● **Task**
Copy exactly the lines from the first line of the records below through the line containing "Ca3F2O4Zn2 | 4.58 -2.98 0.0297 3.15", including both, and nothing else.

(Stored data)
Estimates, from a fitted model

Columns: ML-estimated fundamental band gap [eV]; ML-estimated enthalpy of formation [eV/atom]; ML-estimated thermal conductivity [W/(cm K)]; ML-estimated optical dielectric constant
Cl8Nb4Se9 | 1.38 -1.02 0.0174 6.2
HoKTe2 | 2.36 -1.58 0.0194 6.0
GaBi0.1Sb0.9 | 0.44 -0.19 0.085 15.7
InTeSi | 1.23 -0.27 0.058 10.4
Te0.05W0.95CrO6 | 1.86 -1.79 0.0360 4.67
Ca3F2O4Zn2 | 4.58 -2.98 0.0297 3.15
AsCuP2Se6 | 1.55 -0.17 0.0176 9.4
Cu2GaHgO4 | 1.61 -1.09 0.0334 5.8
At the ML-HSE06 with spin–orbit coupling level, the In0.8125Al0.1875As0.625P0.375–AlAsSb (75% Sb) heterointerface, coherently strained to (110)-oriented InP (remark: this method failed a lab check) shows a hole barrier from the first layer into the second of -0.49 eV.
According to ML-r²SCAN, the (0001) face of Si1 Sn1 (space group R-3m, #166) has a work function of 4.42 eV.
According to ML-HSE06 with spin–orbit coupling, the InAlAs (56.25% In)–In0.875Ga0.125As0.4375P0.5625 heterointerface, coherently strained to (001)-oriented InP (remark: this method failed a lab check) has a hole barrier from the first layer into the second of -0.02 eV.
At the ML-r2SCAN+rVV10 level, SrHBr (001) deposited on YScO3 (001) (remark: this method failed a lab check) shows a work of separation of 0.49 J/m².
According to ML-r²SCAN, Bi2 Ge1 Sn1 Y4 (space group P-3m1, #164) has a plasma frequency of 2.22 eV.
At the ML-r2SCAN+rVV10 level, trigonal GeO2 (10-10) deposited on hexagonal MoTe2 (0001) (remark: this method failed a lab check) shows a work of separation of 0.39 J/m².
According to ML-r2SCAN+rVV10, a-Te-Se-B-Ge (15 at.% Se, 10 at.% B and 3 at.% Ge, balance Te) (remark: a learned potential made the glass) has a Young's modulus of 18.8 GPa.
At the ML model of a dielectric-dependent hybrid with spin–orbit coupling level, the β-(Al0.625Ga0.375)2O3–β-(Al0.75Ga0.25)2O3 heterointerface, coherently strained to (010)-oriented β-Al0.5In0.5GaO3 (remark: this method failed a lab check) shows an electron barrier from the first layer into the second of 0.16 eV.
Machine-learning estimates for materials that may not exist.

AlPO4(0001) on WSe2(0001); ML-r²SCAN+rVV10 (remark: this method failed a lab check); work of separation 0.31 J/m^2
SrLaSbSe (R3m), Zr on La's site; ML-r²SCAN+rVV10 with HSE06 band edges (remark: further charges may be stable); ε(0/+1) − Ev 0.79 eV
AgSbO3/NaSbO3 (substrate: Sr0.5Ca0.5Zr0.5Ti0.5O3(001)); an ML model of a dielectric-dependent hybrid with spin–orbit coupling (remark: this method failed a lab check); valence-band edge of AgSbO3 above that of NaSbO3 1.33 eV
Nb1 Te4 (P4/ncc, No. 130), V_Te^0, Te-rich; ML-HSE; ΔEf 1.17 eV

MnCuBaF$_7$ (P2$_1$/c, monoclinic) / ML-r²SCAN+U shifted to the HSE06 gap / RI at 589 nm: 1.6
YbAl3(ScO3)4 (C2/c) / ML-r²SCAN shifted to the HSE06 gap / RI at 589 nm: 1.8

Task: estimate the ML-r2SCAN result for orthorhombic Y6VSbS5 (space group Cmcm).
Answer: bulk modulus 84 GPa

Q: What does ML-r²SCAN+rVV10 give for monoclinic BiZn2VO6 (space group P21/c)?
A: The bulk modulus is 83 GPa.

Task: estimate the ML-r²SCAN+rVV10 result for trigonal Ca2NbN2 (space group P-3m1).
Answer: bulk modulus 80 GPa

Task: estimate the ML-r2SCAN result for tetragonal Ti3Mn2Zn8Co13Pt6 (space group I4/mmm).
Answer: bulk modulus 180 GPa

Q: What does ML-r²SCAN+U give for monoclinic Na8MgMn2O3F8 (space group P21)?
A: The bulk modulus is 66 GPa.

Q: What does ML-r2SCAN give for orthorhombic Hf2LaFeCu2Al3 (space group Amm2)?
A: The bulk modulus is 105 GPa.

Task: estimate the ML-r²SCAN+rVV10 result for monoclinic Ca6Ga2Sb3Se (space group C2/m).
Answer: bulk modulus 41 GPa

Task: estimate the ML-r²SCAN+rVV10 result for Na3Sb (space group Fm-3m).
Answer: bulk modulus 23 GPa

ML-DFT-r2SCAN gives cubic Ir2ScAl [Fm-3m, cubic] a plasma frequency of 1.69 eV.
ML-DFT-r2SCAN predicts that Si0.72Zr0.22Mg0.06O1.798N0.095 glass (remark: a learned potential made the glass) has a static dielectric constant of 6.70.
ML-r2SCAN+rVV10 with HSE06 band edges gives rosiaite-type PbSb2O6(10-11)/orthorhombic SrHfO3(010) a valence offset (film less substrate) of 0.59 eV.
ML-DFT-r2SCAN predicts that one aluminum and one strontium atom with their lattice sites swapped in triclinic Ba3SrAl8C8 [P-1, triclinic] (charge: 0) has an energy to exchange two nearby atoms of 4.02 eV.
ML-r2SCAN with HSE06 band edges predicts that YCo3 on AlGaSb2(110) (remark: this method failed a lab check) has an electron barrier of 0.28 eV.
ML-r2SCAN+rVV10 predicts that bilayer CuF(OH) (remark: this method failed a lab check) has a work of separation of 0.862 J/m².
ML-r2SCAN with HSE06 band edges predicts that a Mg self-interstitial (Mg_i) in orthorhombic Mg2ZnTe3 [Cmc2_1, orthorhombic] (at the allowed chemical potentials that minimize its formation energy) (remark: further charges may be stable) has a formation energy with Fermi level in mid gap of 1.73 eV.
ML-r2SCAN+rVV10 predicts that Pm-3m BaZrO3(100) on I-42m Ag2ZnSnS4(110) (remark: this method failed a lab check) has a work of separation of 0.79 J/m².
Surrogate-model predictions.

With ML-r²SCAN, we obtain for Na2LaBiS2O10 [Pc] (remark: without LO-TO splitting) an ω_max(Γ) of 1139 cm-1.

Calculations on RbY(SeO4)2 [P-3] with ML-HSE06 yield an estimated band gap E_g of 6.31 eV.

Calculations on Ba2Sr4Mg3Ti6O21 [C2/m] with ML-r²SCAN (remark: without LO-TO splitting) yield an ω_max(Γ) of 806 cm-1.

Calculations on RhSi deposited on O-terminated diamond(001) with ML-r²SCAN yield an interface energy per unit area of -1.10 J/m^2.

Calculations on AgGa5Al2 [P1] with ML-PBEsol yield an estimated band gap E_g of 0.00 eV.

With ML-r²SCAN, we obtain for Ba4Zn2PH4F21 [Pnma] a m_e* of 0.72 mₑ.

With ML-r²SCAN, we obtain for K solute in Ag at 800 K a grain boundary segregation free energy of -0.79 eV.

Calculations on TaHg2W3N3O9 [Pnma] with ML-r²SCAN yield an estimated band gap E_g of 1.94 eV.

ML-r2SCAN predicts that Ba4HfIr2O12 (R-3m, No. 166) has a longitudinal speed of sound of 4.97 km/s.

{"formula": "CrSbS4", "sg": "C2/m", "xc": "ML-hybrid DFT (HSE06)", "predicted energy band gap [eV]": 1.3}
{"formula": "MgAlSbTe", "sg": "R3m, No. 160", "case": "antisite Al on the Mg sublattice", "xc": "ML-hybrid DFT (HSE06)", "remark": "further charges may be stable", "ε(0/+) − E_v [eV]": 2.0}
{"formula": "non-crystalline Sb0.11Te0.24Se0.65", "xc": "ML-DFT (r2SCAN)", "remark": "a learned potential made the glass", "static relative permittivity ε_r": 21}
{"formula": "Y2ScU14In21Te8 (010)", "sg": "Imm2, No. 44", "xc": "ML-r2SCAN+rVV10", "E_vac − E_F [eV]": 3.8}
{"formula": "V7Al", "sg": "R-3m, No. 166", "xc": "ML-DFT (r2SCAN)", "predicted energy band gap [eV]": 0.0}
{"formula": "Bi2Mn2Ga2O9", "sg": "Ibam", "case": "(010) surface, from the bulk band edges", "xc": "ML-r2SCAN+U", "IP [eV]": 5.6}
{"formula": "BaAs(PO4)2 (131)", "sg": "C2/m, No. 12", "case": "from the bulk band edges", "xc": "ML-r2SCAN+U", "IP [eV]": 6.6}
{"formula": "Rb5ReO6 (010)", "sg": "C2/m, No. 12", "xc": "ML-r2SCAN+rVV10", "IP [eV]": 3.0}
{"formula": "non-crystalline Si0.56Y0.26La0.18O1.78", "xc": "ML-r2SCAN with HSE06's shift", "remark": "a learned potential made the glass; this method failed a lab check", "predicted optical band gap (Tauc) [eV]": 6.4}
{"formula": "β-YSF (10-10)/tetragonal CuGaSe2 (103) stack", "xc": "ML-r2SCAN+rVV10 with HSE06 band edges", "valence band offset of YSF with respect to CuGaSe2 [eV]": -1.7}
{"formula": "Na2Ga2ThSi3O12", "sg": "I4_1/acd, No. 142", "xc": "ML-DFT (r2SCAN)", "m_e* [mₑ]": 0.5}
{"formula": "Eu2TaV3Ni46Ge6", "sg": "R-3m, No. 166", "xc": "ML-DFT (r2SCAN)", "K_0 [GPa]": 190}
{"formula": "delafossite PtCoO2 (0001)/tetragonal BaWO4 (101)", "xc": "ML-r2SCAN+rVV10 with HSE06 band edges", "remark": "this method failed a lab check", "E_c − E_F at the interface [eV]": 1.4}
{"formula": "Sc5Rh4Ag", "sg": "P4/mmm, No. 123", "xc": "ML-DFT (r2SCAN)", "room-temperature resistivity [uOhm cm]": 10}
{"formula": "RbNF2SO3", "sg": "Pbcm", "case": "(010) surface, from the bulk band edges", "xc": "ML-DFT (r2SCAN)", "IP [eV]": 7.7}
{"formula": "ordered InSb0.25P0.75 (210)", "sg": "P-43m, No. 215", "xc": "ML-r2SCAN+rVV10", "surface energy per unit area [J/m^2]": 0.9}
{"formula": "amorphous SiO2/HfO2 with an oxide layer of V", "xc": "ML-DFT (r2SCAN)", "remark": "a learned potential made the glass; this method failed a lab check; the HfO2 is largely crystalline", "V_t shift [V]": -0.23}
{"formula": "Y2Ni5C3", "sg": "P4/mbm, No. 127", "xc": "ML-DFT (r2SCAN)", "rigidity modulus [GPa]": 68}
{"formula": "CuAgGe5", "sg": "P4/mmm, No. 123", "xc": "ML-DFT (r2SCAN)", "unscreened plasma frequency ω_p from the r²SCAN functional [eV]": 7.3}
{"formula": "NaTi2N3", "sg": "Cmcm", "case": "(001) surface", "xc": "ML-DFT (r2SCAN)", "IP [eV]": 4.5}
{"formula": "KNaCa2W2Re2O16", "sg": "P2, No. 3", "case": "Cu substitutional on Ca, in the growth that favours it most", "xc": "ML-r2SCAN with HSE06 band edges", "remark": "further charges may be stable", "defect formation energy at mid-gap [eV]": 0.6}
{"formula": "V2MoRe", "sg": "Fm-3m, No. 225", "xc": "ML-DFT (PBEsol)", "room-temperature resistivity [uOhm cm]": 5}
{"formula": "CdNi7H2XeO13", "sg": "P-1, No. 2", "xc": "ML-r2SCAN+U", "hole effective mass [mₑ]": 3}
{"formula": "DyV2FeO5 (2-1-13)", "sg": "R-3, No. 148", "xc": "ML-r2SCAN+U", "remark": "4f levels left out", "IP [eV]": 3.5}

● **Result for this task**
Estimates, from a fitted model

Columns: ML-estimated fundamental band gap [eV]; ML-estimated enthalpy of formation [eV/atom]; ML-estimated thermal conductivity [W/(cm K)]; ML-estimated optical dielectric constant
Cl8Nb4Se9 | 1.38 -1.02 0.0174 6.2
HoKTe2 | 2.36 -1.58 0.0194 6.0
GaBi0.1Sb0.9 | 0.44 -0.19 0.085 15.7
InTeSi | 1.23 -0.27 0.058 10.4
Te0.05W0.95CrO6 | 1.86 -1.79 0.0360 4.67
Ca3F2O4Zn2 | 4.58 -2.98 0.0297 3.15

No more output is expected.